*Task item*:
Would you return the entries below word for word?

*Excerpted data*:
Computed values

formula  symmetry  system  theory  remark  result
MgNi6As4 (magnesium nickel arsenide)  P-6m2, no. 187  -  PBEsol+DMFT  -  largest lasting moment of a d shell in the paramagnet 0.068 μB; largest instantaneous moment of a d shell 1.004 μB; mass enhancement of the quasiparticles 1.292
ilmenite MgO3Ti  -  point defect Y_Mg, 1 of 8 replaced  PBEsol+DMFT  doubtful: differences from other cells or methods may come from unequal k-meshes, smearings or other settings  largest lasting moment of a d shell in the paramagnet 0.814 μB; largest instantaneous moment of a d shell 1.370 μB
CaFeNiAs2 (calcium iron nickel arsenide)  I-4m2, no. 119  -  PBEsol+DMFT  not the ground state  largest lasting moment of a d shell in the paramagnet 1.512 μB; largest instantaneous moment of a d shell 2.146 μB
Al2GaIr2PdTa3  Amm2, no. 38  -  PBEsol+DMFT  -  largest lasting moment of a d shell in the paramagnet 0.019 μB; largest instantaneous moment of a d shell 0.774 μB; mass enhancement of the quasiparticles 1.002
(11-20) C3OTi4 surface  R-3m, no. 166  4.6 Å thick film  PBEsol+DMFT  -  largest lasting moment of a d shell in the paramagnet 0.076 μB; largest instantaneous moment of a d shell 1.551 μB; mass enhancement of the quasiparticles 1.135
SrMnF5 (strontium manganese fluoride)  C2/c, no. 15  -  PBEsol+DMFT  not the ground state  largest lasting moment of a d shell in the paramagnet 3.921 μB; largest instantaneous moment of a d shell 3.968 μB
Na2Fe2OSe2  I4/mmm  neutral Se vacancy, 35-atom cell  PBEsol+DMFT  -  largest lasting moment of a d shell in the paramagnet 3.373 μB; largest instantaneous moment of a d shell 3.445 μB
Co2B (cobalt boride)  I4/mcm, no. 140  (100) face, 7.4 Å thick film  PBEsol+DMFT  -  largest lasting moment of a d shell in the paramagnet 1.060 μB; largest instantaneous moment of a d shell 1.644 μB; mass enhancement of the quasiparticles 2.475
CoGaGe  P4/nmm  (100) surface, 11.8 Å film  PBEsol+DMFT  -  largest lasting moment of a d shell in the paramagnet 0.253 μB; largest instantaneous moment of a d shell 1.395 μB; mass enhancement of the quasiparticles 1.358
intermetallic TiNbFe4  F-43m, no. 216  -  PBEsol+DMFT  -  largest lasting moment of a d shell in the paramagnet 0.819 μB; largest instantaneous moment of a d shell 1.996 μB
IrCoCuAl  F-43m  (110) surface, 8.2 Å film  PBEsol+DMFT  -  largest lasting moment of a d shell in the paramagnet 1.557 μB; largest instantaneous moment of a d shell 1.825 μB; mass enhancement of the quasiparticles 2.825
CoGe7Pd2Sb  P1, no. 1  -  PBEsol+DMFT  -  largest lasting moment of a d shell in the paramagnet 0.037 μB; largest instantaneous moment of a d shell 1.318 μB; mass enhancement of the quasiparticles 1.048
Hf10VSnSb4 (hafnium vanadium tin antimonide)  C2, no. 5  point defect Ta_Hf (6-fold site), 1 of 20 replaced  PBEsol+DMFT  -  largest lasting moment of a d shell in the paramagnet 0.522 μB; largest instantaneous moment of a d shell 1.959 μB
VHfTaO6  P42nm  (100) surface, 4.7 Å film  PBEsol+DMFT  -  largest lasting moment of a d shell in the paramagnet 1.938 μB; largest instantaneous moment of a d shell 2.146 μB
CrWN2 (chromium tungsten nitride)  R3m, no. 160  -  PBEsol+DMFT  not the ground state  largest lasting moment of a d shell in the paramagnet 2.759 μB; largest instantaneous moment of a d shell 3.083 μB
Fe4Ge (iron germanide)  -  (110)-oriented slab, thickness ≈ 9 Å, Mo substituted for the outermost Fe  PBEsol+DMFT  -  largest lasting moment of a d shell in the paramagnet 1.532 μB; largest instantaneous moment of a d shell 2.180 μB
Mn2AlB2  P4/mbm  -  PBEsol+DMFT  -  largest lasting moment of a d shell in the paramagnet 0.514 μB; largest instantaneous moment of a d shell 1.854 μB
intermetallic Pt3Al  Pm-3m, no. 221  point defect Mo_Al, 1 of 8 replaced  PBEsol+DMFT  -  largest lasting moment of a d shell in the paramagnet 0.000 μB; largest instantaneous moment of a d shell 1.771 μB
Zr3Mn3Ge2Si  P-62m  (10-10) surface, 5.7 Å film  PBEsol+DMFT  -  largest lasting moment of a d shell in the paramagnet 3.016 μB; largest instantaneous moment of a d shell 3.304 μB
intermetallic Mg2Ru2Sn  -  (100)-oriented slab, thickness: approx. 10 Å, indexing: ordered cell, substitution: Zn for outermost Mg  PBEsol+DMFT  -  largest lasting moment of a d shell in the paramagnet 0.552 μB; largest instantaneous moment of a d shell 1.536 μB; mass enhancement of the quasiparticles 1.435
Ni3In  Pm-3m  Ca substituting for Ni, 1 in 24  PBEsol+DMFT  -  largest lasting moment of a d shell in the paramagnet 0.290 μB; largest instantaneous moment of a d shell 1.017 μB
(110) intermetallic PdNiIn2 surface  Fm-3m, no. 225  4.5 Å thick film  PBEsol+DMFT  -  largest lasting moment of a d shell in the paramagnet 0.162 μB; largest instantaneous moment of a d shell 0.969 μB; mass enhancement of the quasiparticles 1.337
MnS2 (manganese sulfide)  -  point defect Fe_Mn in a sheet, 14.3% Fe substitution  PBEsol+DMFT  -  largest lasting moment of a d shell in the paramagnet 3.157 μB; largest instantaneous moment of a d shell 3.392 μB
intermetallic Ir3Co4  R-3m, no. 166  -  PBEsol+DMFT  -  largest lasting moment of a d shell in the paramagnet 0.819 μB; largest instantaneous moment of a d shell 1.653 μB; mass enhancement of the quasiparticles 1.992
intermetallic Co2CuAl3  P4/mmm, no. 123  -  PBEsol+DMFT  -  largest lasting moment of a d shell in the paramagnet 0.160 μB; largest instantaneous moment of a d shell 1.315 μB; mass enhancement of the quasiparticles 1.352
Ti4P5 (titanium phosphide)  I4/m, no. 87  -  PBEsol+DMFT  -  largest lasting moment of a d shell in the paramagnet 0.074 μB; largest instantaneous moment of a d shell 1.562 μB; mass enhancement of the quasiparticles 1.108
intermetallic CrCoPt2  P4/mmm, no. 123  point defect Pt_Cr^0, 32-atom simulation cell  PBEsol+DMFT  -  largest lasting moment of a d shell in the paramagnet 3.049 μB; largest instantaneous moment of a d shell 3.435 μB
BaCoO7P2  P-1, no. 2  -  PBEsol+DMFT  -  largest lasting moment of a d shell in the paramagnet 2.897 μB; largest instantaneous moment of a d shell 2.916 μB
wolframite-type MoNiO4  P2/c, no. 13  point defect Re_Mo, 1 of 4 replaced  PBEsol+DMFT  not the ground state  largest lasting moment of a d shell in the paramagnet 1.799 μB; largest instantaneous moment of a d shell 1.865 μB
(101) intermetallic FeRh2Al3 surface  P4/mmm, no. 123  8.3 Å thick film  PBEsol+DMFT  -  largest lasting moment of a d shell in the paramagnet 1.221 μB; largest instantaneous moment of a d shell 2.012 μB; mass enhancement of the quasiparticles 2.305
Ni3P (nickel phosphide)  Cmcm, no. 63  -  PBEsol+DMFT  -  largest lasting moment of a d shell in the paramagnet 0.040 μB; largest instantaneous moment of a d shell 0.993 μB; mass enhancement of the quasiparticles 1.336
CuAl2-type FeGe2  -  point defect Sc_Ge, 1 of 16 replaced  PBEsol+DMFT  -  largest lasting moment of a d shell in the paramagnet 1.135 μB; largest instantaneous moment of a d shell 1.983 μB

*Exercise solution*:
Computed values

formula  symmetry  system  theory  remark  result
MgNi6As4 (magnesium nickel arsenide)  P-6m2, no. 187  -  PBEsol+DMFT  -  largest lasting moment of a d shell in the paramagnet 0.068 μB; largest instantaneous moment of a d shell 1.004 μB; mass enhancement of the quasiparticles 1.292
ilmenite MgO3Ti  -  point defect Y_Mg, 1 of 8 replaced  PBEsol+DMFT  doubtful: differences from other cells or methods may come from unequal k-meshes, smearings or other settings  largest lasting moment of a d shell in the paramagnet 0.814 μB; largest instantaneous moment of a d shell 1.370 μB
CaFeNiAs2 (calcium iron nickel arsenide)  I-4m2, no. 119  -  PBEsol+DMFT  not the ground state  largest lasting moment of a d shell in the paramagnet 1.512 μB; largest instantaneous moment of a d shell 2.146 μB
Al2GaIr2PdTa3  Amm2, no. 38  -  PBEsol+DMFT  -  largest lasting moment of a d shell in the paramagnet 0.019 μB; largest instantaneous moment of a d shell 0.774 μB; mass enhancement of the quasiparticles 1.002
(11-20) C3OTi4 surface  R-3m, no. 166  4.6 Å thick film  PBEsol+DMFT  -  largest lasting moment of a d shell in the paramagnet 0.076 μB; largest instantaneous moment of a d shell 1.551 μB; mass enhancement of the quasiparticles 1.135
SrMnF5 (strontium manganese fluoride)  C2/c, no. 15  -  PBEsol+DMFT  not the ground state  largest lasting moment of a d shell in the paramagnet 3.921 μB; largest instantaneous moment of a d shell 3.968 μB
Na2Fe2OSe2  I4/mmm  neutral Se vacancy, 35-atom cell  PBEsol+DMFT  -  largest lasting moment of a d shell in the paramagnet 3.373 μB; largest instantaneous moment of a d shell 3.445 μB
Co2B (cobalt boride)  I4/mcm, no. 140  (100) face, 7.4 Å thick film  PBEsol+DMFT  -  largest lasting moment of a d shell in the paramagnet 1.060 μB; largest instantaneous moment of a d shell 1.644 μB; mass enhancement of the quasiparticles 2.475
CoGaGe  P4/nmm  (100) surface, 11.8 Å film  PBEsol+DMFT  -  largest lasting moment of a d shell in the paramagnet 0.253 μB; largest instantaneous moment of a d shell 1.395 μB; mass enhancement of the quasiparticles 1.358
intermetallic TiNbFe4  F-43m, no. 216  -  PBEsol+DMFT  -  largest lasting moment of a d shell in the paramagnet 0.819 μB; largest instantaneous moment of a d shell 1.996 μB
IrCoCuAl  F-43m  (110) surface, 8.2 Å film  PBEsol+DMFT  -  largest lasting moment of a d shell in the paramagnet 1.557 μB; largest instantaneous moment of a d shell 1.825 μB; mass enhancement of the quasiparticles 2.825
CoGe7Pd2Sb  P1, no. 1  -  PBEsol+DMFT  -  largest lasting moment of a d shell in the paramagnet 0.037 μB; largest instantaneous moment of a d shell 1.318 μB; mass enhancement of the quasiparticles 1.048
Hf10VSnSb4 (hafnium vanadium tin antimonide)  C2, no. 5  point defect Ta_Hf (6-fold site), 1 of 20 replaced  PBEsol+DMFT  -  largest lasting moment of a d shell in the paramagnet 0.522 μB; largest instantaneous moment of a d shell 1.959 μB
VHfTaO6  P42nm  (100) surface, 4.7 Å film  PBEsol+DMFT  -  largest lasting moment of a d shell in the paramagnet 1.938 μB; largest instantaneous moment of a d shell 2.146 μB
CrWN2 (chromium tungsten nitride)  R3m, no. 160  -  PBEsol+DMFT  not the ground state  largest lasting moment of a d shell in the paramagnet 2.759 μB; largest instantaneous moment of a d shell 3.083 μB
Fe4Ge (iron germanide)  -  (110)-oriented slab, thickness ≈ 9 Å, Mo substituted for the outermost Fe  PBEsol+DMFT  -  largest lasting moment of a d shell in the paramagnet 1.532 μB; largest instantaneous moment of a d shell 2.180 μB
Mn2AlB2  P4/mbm  -  PBEsol+DMFT  -  largest lasting moment of a d shell in the paramagnet 0.514 μB; largest instantaneous moment of a d shell 1.854 μB
intermetallic Pt3Al  Pm-3m, no. 221  point defect Mo_Al, 1 of 8 replaced  PBEsol+DMFT  -  largest lasting moment of a d shell in the paramagnet 0.000 μB; largest instantaneous moment of a d shell 1.771 μB
Zr3Mn3Ge2Si  P-62m  (10-10) surface, 5.7 Å film  PBEsol+DMFT  -  largest lasting moment of a d shell in the paramagnet 3.016 μB; largest instantaneous moment of a d shell 3.304 μB
intermetallic Mg2Ru2Sn  -  (100)-oriented slab, thickness: approx. 10 Å, indexing: ordered cell, substitution: Zn for outermost Mg  PBEsol+DMFT  -  largest lasting moment of a d shell in the paramagnet 0.552 μB; largest instantaneous moment of a d shell 1.536 μB; mass enhancement of the quasiparticles 1.435
Ni3In  Pm-3m  Ca substituting for Ni, 1 in 24  PBEsol+DMFT  -  largest lasting moment of a d shell in the paramagnet 0.290 μB; largest instantaneous moment of a d shell 1.017 μB
(110) intermetallic PdNiIn2 surface  Fm-3m, no. 225  4.5 Å thick film  PBEsol+DMFT  -  largest lasting moment of a d shell in the paramagnet 0.162 μB; largest instantaneous moment of a d shell 0.969 μB; mass enhancement of the quasiparticles 1.337
MnS2 (manganese sulfide)  -  point defect Fe_Mn in a sheet, 14.3% Fe substitution  PBEsol+DMFT  -  largest lasting moment of a d shell in the paramagnet 3.157 μB; largest instantaneous moment of a d shell 3.392 μB
intermetallic Ir3Co4  R-3m, no. 166  -  PBEsol+DMFT  -  largest lasting moment of a d shell in the paramagnet 0.819 μB; largest instantaneous moment of a d shell 1.653 μB; mass enhancement of the quasiparticles 1.992
intermetallic Co2CuAl3  P4/mmm, no. 123  -  PBEsol+DMFT  -  largest lasting moment of a d shell in the paramagnet 0.160 μB; largest instantaneous moment of a d shell 1.315 μB; mass enhancement of the quasiparticles 1.352
Ti4P5 (titanium phosphide)  I4/m, no. 87  -  PBEsol+DMFT  -  largest lasting moment of a d shell in the paramagnet 0.074 μB; largest instantaneous moment of a d shell 1.562 μB; mass enhancement of the quasiparticles 1.108
intermetallic CrCoPt2  P4/mmm, no. 123  point defect Pt_Cr^0, 32-atom simulation cell  PBEsol+DMFT  -  largest lasting moment of a d shell in the paramagnet 3.049 μB; largest instantaneous moment of a d shell 3.435 μB
BaCoO7P2  P-1, no. 2  -  PBEsol+DMFT  -  largest lasting moment of a d shell in the paramagnet 2.897 μB; largest instantaneous moment of a d shell 2.916 μB
wolframite-type MoNiO4  P2/c, no. 13  point defect Re_Mo, 1 of 4 replaced  PBEsol+DMFT  not the ground state  largest lasting moment of a d shell in the paramagnet 1.799 μB; largest instantaneous moment of a d shell 1.865 μB
(101) intermetallic FeRh2Al3 surface  P4/mmm, no. 123  8.3 Å thick film  PBEsol+DMFT  -  largest lasting moment of a d shell in the paramagnet 1.221 μB; largest instantaneous moment of a d shell 2.012 μB; mass enhancement of the quasiparticles 2.305
Ni3P (nickel phosphide)  Cmcm, no. 63  -  PBEsol+DMFT  -  largest lasting moment of a d shell in the paramagnet 0.040 μB; largest instantaneous moment of a d shell 0.993 μB; mass enhancement of the quasiparticles 1.336
CuAl2-type FeGe2  -  point defect Sc_Ge, 1 of 16 replaced  PBEsol+DMFT  -  largest lasting moment of a d shell in the paramagnet 1.135 μB; largest instantaneous moment of a d shell 1.983 μB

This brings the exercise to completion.